▶ Work task
When you reach the line containing "S 0.017 -0.653 -10.162" in the entries below, begin reproducing lines exactly, and stop once the line containing "Cd 0.018 -1.062 -12.978" is done.

▶ Dataset records
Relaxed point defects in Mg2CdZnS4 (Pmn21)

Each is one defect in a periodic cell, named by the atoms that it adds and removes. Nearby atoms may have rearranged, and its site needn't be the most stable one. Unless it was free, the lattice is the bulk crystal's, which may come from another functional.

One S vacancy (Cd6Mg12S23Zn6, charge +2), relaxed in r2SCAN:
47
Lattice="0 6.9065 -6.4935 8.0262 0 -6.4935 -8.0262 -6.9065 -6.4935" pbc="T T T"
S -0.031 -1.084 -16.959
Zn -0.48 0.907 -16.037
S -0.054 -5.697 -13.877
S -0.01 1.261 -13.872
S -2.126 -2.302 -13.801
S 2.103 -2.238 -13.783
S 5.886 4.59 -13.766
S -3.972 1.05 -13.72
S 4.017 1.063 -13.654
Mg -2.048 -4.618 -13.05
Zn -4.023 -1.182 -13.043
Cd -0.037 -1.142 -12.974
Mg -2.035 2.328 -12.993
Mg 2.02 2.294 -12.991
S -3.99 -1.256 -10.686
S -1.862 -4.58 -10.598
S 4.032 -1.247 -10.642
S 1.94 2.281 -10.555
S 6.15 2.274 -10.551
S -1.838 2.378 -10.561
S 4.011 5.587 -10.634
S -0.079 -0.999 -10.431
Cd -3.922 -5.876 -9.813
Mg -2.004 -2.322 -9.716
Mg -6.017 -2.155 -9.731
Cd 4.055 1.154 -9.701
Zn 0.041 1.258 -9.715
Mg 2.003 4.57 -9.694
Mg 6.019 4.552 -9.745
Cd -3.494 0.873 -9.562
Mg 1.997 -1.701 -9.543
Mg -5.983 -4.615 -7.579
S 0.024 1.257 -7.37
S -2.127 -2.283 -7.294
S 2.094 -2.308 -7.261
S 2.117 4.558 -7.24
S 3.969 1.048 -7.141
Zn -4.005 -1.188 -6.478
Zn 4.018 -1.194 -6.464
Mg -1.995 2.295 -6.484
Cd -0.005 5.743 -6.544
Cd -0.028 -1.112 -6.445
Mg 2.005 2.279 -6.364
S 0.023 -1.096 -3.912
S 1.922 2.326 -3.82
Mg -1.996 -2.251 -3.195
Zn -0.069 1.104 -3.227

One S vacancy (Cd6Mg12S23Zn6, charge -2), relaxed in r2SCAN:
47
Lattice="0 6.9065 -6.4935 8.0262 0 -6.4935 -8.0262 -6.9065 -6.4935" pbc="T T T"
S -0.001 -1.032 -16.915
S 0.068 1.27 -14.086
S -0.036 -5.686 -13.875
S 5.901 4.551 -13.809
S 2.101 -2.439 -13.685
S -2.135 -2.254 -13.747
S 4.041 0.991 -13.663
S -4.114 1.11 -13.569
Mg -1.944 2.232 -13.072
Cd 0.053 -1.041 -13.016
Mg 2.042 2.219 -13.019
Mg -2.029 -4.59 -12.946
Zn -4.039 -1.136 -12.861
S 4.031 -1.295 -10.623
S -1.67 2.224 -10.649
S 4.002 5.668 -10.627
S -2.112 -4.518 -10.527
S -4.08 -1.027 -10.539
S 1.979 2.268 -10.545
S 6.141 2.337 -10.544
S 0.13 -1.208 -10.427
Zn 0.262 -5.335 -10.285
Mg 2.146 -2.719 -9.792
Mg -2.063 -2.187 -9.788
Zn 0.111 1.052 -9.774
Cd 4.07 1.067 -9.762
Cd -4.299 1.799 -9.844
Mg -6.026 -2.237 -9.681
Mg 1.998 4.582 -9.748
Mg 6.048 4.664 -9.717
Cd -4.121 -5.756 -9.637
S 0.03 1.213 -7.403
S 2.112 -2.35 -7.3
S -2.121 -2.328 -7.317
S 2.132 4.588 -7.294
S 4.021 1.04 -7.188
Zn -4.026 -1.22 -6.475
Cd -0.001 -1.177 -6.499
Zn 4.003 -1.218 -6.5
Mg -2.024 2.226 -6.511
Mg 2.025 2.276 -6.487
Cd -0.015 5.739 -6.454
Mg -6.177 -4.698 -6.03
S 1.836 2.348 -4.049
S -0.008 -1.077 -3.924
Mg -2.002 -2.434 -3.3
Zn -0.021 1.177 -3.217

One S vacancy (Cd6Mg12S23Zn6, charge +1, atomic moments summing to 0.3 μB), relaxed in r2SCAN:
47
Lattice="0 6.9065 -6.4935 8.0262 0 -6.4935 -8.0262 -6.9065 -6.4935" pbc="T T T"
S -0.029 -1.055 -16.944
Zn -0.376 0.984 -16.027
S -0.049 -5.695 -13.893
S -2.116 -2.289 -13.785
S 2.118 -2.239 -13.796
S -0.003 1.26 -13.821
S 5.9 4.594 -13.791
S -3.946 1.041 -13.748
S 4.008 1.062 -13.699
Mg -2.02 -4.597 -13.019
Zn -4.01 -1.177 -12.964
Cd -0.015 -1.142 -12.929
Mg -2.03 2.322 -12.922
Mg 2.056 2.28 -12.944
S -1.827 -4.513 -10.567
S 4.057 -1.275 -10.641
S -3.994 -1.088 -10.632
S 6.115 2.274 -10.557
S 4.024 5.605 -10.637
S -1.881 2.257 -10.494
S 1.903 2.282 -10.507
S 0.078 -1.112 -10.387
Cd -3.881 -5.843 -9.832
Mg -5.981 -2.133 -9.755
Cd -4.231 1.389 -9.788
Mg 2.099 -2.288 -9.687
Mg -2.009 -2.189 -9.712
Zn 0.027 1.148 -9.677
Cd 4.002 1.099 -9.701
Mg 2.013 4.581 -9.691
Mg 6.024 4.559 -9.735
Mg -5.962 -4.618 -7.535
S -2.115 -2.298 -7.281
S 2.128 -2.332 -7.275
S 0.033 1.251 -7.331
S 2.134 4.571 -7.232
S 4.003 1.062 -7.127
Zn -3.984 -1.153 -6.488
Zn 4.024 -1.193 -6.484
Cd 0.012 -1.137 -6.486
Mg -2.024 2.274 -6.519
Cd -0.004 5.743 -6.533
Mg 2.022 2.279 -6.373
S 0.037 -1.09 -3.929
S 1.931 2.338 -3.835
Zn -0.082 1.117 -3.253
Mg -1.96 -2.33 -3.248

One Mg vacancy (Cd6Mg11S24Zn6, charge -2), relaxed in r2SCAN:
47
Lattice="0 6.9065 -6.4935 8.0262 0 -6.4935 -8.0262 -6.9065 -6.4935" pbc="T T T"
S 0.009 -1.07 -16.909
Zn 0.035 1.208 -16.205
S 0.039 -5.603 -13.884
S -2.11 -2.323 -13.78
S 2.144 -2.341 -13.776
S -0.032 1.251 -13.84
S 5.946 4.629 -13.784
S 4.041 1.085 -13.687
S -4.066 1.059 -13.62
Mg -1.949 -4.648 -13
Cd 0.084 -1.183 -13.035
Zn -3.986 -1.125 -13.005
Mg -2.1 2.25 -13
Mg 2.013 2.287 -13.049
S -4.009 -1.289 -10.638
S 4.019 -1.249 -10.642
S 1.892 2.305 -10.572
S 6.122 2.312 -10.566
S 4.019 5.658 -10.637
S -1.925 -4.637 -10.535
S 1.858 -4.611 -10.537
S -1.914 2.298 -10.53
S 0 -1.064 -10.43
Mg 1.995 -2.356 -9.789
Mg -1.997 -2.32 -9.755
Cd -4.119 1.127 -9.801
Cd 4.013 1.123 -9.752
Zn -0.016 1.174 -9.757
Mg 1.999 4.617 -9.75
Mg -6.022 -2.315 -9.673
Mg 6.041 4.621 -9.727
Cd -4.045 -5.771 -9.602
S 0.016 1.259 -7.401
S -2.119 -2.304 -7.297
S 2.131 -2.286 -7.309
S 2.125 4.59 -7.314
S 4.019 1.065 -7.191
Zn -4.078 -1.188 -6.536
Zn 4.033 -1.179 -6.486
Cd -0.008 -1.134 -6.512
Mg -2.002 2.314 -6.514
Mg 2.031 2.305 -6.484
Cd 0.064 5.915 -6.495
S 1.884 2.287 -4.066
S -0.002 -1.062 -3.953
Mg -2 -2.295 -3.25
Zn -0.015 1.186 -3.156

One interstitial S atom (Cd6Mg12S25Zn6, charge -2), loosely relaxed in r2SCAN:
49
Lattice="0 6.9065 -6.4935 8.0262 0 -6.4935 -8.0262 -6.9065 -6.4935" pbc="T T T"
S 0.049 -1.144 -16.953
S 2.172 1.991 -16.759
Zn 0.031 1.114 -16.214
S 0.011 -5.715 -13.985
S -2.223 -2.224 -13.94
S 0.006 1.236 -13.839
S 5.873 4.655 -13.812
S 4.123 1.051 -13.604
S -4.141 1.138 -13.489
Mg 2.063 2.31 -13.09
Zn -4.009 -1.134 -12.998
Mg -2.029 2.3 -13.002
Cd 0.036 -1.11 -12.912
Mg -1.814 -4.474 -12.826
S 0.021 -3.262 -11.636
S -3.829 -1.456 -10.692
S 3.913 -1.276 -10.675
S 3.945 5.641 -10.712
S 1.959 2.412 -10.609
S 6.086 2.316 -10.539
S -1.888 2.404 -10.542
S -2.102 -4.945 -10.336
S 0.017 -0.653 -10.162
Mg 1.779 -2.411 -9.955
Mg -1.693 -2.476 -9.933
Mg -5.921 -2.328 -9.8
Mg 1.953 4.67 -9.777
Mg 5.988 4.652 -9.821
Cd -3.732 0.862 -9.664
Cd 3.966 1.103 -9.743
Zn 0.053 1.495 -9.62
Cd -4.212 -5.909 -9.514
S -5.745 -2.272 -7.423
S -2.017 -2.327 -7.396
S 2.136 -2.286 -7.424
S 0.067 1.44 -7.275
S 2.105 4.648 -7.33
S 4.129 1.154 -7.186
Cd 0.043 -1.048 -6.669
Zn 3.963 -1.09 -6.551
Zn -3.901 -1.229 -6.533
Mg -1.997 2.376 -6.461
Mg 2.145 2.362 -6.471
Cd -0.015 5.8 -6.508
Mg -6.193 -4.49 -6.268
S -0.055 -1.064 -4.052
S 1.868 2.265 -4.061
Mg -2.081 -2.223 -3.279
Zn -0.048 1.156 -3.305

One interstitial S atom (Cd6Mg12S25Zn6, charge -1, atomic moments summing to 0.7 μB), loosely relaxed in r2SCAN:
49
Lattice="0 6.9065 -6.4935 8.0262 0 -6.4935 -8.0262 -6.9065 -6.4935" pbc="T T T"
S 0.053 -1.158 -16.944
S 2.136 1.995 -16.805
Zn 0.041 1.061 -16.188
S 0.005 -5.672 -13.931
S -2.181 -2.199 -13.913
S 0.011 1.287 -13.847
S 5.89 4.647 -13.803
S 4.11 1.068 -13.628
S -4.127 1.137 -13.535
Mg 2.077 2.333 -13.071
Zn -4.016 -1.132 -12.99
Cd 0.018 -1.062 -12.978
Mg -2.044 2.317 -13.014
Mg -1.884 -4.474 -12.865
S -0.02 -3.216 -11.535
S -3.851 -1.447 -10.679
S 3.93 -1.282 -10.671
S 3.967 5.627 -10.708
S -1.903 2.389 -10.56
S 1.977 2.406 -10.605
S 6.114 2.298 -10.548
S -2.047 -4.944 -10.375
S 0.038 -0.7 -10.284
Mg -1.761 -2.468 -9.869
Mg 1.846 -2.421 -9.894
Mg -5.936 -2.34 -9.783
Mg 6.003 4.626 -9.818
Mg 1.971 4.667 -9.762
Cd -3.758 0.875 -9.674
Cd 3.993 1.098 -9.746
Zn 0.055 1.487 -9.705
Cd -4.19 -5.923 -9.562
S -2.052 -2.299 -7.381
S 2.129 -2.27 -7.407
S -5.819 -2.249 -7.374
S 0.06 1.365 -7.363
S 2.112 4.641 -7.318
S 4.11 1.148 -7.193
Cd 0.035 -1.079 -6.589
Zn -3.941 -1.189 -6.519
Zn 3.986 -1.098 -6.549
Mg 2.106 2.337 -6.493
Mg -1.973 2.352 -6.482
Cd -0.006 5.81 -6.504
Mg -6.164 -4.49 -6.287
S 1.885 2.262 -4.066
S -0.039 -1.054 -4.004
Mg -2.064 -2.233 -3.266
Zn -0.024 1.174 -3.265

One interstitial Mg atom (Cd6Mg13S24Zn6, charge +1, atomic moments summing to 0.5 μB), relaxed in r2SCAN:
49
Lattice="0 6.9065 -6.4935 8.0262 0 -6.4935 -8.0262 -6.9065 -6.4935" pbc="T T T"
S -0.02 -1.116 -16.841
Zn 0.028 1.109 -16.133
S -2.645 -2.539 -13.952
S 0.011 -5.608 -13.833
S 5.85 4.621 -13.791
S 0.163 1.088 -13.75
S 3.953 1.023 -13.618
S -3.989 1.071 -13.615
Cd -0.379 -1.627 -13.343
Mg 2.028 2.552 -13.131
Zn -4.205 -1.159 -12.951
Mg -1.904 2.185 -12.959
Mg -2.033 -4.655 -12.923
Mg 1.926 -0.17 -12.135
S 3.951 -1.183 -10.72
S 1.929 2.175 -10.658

▶ Task output
S 0.017 -0.653 -10.162
Mg 1.779 -2.411 -9.955
Mg -1.693 -2.476 -9.933
Mg -5.921 -2.328 -9.8
Mg 1.953 4.67 -9.777
Mg 5.988 4.652 -9.821
Cd -3.732 0.862 -9.664
Cd 3.966 1.103 -9.743
Zn 0.053 1.495 -9.62
Cd -4.212 -5.909 -9.514
S -5.745 -2.272 -7.423
S -2.017 -2.327 -7.396
S 2.136 -2.286 -7.424
S 0.067 1.44 -7.275
S 2.105 4.648 -7.33
S 4.129 1.154 -7.186
Cd 0.043 -1.048 -6.669
Zn 3.963 -1.09 -6.551
Zn -3.901 -1.229 -6.533
Mg -1.997 2.376 -6.461
Mg 2.145 2.362 -6.471
Cd -0.015 5.8 -6.508
Mg -6.193 -4.49 -6.268
S -0.055 -1.064 -4.052
S 1.868 2.265 -4.061
Mg -2.081 -2.223 -3.279
Zn -0.048 1.156 -3.305

One interstitial S atom (Cd6Mg12S25Zn6, charge -1, atomic moments summing to 0.7 μB), loosely relaxed in r2SCAN:
49
Lattice="0 6.9065 -6.4935 8.0262 0 -6.4935 -8.0262 -6.9065 -6.4935" pbc="T T T"
S 0.053 -1.158 -16.944
S 2.136 1.995 -16.805
Zn 0.041 1.061 -16.188
S 0.005 -5.672 -13.931
S -2.181 -2.199 -13.913
S 0.011 1.287 -13.847
S 5.89 4.647 -13.803
S 4.11 1.068 -13.628
S -4.127 1.137 -13.535
Mg 2.077 2.333 -13.071
Zn -4.016 -1.132 -12.99
Cd 0.018 -1.062 -12.978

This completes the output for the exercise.